In the material below, find the line containing "With ML-r2SCAN+rVV10, we obtain for glassy C-H-B" and the line containing "Calculations on melt-quenched amorphous Fe₀.₇₃K₀.₂₄W₀.₀₃", then reproduce exactly both of them and every line between, and nothing else.

EXCERPTED RECORDS section start

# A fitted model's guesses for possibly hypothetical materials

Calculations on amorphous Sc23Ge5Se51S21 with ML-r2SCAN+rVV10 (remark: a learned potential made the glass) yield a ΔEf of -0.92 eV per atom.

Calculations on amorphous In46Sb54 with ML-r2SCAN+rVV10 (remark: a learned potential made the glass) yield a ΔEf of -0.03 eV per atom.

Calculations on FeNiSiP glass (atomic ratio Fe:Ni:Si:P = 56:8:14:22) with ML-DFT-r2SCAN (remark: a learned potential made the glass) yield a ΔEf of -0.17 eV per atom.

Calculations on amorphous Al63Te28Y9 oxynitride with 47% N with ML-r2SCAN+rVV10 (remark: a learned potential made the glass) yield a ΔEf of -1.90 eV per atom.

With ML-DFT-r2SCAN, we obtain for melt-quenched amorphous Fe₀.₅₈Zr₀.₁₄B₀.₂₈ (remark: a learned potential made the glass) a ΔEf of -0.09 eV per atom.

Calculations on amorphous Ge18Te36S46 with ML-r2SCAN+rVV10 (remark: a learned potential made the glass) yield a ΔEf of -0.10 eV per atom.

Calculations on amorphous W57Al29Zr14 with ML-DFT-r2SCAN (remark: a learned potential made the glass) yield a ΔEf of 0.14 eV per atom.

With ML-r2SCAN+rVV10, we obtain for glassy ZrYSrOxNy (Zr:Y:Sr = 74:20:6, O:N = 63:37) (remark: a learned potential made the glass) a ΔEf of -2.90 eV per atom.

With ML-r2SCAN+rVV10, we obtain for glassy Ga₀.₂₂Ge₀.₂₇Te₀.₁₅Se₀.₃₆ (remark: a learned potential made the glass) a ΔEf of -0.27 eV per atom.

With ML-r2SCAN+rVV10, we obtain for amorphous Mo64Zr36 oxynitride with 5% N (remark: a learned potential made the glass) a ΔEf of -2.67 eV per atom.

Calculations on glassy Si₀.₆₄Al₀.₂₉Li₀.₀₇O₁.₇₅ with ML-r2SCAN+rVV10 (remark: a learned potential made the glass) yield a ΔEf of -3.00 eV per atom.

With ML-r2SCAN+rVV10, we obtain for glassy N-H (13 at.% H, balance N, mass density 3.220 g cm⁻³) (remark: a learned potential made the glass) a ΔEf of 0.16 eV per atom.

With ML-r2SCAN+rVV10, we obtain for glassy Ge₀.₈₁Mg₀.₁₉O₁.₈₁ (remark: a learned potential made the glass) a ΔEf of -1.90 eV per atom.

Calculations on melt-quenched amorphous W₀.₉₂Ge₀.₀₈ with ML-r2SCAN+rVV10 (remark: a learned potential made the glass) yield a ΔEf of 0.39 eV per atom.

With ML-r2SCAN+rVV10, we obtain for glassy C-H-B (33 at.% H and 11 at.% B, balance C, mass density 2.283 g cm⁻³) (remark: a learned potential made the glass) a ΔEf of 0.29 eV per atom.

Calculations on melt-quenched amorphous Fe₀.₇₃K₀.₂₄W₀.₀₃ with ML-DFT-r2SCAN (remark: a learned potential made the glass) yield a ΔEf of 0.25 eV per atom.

EXCERPTED RECORDS section end
EXCERPTED RECORDS section start

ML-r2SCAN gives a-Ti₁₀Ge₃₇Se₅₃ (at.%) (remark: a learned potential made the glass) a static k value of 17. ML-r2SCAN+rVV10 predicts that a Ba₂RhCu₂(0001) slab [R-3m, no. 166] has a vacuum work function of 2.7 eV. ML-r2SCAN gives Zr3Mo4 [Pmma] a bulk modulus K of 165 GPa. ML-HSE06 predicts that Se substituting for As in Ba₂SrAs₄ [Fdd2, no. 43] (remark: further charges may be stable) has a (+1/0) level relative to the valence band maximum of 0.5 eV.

EXCERPTED RECORDS section end

OUTPUT BELOW:
With ML-r2SCAN+rVV10, we obtain for glassy C-H-B (33 at.% H and 11 at.% B, balance C, mass density 2.283 g cm⁻³) (remark: a learned potential made the glass) a ΔEf of 0.29 eV per atom.

Calculations on melt-quenched amorphous Fe₀.₇₃K₀.₂₄W₀.₀₃ with ML-DFT-r2SCAN (remark: a learned potential made the glass) yield a ΔEf of 0.25 eV per atom.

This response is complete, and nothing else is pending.